• Description of the task: Whenever a line in the records below contains "host", pick it out.
Extracted records START
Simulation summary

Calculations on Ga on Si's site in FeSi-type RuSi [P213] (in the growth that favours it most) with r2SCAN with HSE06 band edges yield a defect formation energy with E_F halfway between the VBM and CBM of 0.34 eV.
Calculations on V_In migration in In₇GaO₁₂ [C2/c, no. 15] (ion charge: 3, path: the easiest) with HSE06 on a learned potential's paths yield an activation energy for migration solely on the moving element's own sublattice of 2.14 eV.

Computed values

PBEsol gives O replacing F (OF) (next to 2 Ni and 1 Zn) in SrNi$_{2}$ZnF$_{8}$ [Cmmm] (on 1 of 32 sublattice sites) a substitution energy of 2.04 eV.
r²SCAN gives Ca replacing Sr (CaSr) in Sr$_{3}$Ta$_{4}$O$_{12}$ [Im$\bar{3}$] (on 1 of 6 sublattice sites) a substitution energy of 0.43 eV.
Extracted records END
Extracted records START
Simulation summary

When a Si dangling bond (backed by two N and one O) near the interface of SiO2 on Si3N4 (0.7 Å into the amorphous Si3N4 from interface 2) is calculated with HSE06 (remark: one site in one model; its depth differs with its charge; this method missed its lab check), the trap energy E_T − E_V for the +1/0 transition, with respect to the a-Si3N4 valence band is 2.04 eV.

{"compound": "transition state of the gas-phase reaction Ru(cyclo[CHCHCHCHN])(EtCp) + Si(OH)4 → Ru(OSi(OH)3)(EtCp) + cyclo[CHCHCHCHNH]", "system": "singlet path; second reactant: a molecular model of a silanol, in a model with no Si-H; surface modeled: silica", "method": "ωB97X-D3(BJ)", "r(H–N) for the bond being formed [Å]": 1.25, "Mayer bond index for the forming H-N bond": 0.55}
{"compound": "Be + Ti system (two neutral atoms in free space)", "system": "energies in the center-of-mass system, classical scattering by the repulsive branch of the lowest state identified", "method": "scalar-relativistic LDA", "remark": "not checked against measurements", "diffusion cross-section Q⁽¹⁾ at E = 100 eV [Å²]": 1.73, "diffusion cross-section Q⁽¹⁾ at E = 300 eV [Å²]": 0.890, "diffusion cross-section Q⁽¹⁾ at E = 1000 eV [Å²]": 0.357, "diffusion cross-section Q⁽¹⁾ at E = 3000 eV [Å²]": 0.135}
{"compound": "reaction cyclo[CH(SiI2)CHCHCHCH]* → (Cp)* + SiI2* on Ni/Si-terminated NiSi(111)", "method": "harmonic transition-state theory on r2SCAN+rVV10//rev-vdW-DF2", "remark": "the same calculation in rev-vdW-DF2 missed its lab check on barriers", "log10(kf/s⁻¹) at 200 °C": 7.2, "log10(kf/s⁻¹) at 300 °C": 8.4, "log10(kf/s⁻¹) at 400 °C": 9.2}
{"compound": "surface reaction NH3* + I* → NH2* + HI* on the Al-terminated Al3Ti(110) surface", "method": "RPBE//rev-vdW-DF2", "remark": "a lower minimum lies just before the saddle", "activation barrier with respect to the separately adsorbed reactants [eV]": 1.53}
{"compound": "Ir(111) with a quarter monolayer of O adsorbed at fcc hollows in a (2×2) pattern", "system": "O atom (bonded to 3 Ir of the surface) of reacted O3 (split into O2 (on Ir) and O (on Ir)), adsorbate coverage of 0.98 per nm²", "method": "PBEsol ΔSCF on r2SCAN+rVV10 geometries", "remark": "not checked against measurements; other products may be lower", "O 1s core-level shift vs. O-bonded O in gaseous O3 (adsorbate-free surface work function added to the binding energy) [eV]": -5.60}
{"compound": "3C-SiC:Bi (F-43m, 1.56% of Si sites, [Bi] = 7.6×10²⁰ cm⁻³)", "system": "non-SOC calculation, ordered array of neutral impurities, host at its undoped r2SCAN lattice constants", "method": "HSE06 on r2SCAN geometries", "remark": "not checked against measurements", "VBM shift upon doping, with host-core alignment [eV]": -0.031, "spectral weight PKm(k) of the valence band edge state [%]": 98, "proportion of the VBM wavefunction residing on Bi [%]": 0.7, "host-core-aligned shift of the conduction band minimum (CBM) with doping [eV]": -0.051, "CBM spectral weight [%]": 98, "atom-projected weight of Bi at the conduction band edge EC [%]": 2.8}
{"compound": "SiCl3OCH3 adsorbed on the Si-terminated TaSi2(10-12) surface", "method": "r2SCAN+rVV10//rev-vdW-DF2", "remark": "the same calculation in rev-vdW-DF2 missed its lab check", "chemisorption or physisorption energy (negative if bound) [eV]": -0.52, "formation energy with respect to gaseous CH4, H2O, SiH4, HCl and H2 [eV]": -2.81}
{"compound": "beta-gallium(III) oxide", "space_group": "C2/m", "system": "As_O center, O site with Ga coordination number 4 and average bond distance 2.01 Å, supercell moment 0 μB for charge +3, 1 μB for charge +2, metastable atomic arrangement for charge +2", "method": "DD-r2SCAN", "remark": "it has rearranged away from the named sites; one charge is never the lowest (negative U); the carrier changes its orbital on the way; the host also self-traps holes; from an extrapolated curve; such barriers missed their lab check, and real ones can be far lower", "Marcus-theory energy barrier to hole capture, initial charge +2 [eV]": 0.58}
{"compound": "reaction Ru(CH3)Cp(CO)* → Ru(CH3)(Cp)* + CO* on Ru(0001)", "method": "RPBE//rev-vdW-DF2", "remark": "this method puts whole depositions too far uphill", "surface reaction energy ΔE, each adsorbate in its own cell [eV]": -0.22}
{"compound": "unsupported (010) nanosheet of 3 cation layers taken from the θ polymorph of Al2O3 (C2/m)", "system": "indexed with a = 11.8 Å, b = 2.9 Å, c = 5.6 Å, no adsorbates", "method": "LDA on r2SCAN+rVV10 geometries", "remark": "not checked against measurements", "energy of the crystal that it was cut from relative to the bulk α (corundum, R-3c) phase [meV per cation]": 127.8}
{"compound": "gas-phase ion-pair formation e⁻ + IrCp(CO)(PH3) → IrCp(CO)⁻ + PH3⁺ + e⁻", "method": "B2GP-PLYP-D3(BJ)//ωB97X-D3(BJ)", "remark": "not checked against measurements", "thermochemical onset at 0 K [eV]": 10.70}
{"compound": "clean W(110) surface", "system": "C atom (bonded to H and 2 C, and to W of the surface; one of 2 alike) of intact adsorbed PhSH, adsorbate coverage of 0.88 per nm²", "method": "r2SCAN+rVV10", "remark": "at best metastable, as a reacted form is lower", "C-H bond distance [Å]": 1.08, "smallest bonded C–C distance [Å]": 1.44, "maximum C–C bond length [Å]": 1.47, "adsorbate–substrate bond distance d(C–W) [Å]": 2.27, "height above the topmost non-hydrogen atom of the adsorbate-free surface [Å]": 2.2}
Extracted records END
• Completed task:
{"compound": "3C-SiC:Bi (F-43m, 1.56% of Si sites, [Bi] = 7.6×10²⁰ cm⁻³)", "system": "non-SOC calculation, ordered array of neutral impurities, host at its undoped r2SCAN lattice constants", "method": "HSE06 on r2SCAN geometries", "remark": "not checked against measurements", "VBM shift upon doping, with host-core alignment [eV]": -0.031, "spectral weight PKm(k) of the valence band edge state [%]": 98, "proportion of the VBM wavefunction residing on Bi [%]": 0.7, "host-core-aligned shift of the conduction band minimum (CBM) with doping [eV]": -0.051, "CBM spectral weight [%]": 98, "atom-projected weight of Bi at the conduction band edge EC [%]": 2.8}
{"compound": "beta-gallium(III) oxide", "space_group": "C2/m", "system": "As_O center, O site with Ga coordination number 4 and average bond distance 2.01 Å, supercell moment 0 μB for charge +3, 1 μB for charge +2, metastable atomic arrangement for charge +2", "method": "DD-r2SCAN", "remark": "it has rearranged away from the named sites; one charge is never the lowest (negative U); the carrier changes its orbital on the way; the host also self-traps holes; from an extrapolated curve; such barriers missed their lab check, and real ones can be far lower", "Marcus-theory energy barrier to hole capture, initial charge +2 [eV]": 0.58}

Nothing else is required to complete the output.